→ What to do
From the entries below, return exactly the lines beginning at the one that contains "Rough figures, taken" and ending at the one that contains "For the energy for Ge-site", both of them included, and only those lines.

--- Data for the task Enclosed Below ---

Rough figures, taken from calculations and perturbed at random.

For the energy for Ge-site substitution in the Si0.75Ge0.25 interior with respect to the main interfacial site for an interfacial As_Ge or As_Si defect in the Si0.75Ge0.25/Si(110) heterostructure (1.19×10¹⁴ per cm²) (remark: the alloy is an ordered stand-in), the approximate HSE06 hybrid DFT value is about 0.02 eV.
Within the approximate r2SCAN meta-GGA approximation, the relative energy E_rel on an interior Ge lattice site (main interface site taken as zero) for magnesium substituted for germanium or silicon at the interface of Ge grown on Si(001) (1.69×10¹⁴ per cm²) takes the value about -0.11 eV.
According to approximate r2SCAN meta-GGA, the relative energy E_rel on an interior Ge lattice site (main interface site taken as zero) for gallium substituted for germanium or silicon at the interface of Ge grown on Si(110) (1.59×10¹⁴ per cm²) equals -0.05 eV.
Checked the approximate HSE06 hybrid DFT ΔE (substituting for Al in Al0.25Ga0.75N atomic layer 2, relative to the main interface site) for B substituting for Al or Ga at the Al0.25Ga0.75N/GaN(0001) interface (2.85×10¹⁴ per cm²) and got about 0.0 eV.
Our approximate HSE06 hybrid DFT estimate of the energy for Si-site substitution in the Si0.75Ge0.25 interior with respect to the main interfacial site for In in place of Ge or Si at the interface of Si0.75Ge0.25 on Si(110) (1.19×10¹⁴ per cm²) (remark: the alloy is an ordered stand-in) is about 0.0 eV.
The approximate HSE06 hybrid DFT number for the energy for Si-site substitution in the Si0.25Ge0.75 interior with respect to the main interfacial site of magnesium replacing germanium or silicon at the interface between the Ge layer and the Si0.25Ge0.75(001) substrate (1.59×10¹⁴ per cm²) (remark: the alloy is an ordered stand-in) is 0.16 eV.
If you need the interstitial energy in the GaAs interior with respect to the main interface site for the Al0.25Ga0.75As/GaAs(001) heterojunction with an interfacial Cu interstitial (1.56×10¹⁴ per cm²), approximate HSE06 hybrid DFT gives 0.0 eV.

--- End of Enclosed Data for the task ---
--- Data for the task Enclosed Below ---

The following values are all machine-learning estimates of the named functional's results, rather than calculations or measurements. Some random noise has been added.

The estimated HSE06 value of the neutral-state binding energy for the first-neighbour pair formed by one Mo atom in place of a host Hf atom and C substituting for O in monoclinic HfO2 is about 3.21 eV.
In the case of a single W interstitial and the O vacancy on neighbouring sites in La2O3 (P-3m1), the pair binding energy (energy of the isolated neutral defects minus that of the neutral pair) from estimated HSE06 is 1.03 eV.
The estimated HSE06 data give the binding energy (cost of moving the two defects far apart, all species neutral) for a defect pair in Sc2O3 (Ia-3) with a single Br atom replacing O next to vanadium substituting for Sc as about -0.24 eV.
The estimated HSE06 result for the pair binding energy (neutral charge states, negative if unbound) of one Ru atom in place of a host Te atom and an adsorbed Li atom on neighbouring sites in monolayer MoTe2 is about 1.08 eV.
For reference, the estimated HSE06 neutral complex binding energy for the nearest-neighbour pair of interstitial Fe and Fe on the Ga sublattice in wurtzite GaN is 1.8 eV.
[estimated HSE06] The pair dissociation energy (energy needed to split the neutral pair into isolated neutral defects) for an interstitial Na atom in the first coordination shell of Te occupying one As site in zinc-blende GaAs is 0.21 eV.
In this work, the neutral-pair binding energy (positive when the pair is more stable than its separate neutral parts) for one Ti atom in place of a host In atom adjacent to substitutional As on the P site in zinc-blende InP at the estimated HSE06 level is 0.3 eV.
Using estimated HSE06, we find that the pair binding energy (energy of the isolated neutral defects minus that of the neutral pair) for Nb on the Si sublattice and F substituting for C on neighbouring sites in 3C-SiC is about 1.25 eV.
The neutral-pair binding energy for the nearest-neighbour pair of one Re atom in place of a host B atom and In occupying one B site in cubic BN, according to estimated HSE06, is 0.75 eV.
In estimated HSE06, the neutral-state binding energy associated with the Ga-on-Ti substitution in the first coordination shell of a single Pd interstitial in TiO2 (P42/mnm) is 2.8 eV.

--- End of Enclosed Data for the task ---
--- Data for the task Enclosed Below ---

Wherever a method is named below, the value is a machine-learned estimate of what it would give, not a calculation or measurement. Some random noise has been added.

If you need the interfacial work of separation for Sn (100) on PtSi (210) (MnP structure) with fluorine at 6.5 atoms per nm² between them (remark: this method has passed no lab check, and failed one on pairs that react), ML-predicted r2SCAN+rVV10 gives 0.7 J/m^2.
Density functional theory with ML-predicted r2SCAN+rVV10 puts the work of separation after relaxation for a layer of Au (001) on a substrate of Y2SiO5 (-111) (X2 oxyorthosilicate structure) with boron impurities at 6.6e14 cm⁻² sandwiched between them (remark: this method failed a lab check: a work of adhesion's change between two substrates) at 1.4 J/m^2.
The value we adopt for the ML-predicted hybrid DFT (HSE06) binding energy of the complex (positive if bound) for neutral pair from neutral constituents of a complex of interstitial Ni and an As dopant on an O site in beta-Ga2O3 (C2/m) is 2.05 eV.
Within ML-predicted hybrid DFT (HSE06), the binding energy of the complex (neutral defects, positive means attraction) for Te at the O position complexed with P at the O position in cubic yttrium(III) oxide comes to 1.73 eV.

--- End of Enclosed Data for the task ---

→ Response box
Rough figures, taken from calculations and perturbed at random.

For the energy for Ge-site substitution in the Si0.75Ge0.25 interior with respect to the main interfacial site for an interfacial As_Ge or As_Si defect in the Si0.75Ge0.25/Si(110) heterostructure (1.19×10¹⁴ per cm²) (remark: the alloy is an ordered stand-in), the approximate HSE06 hybrid DFT value is about 0.02 eV.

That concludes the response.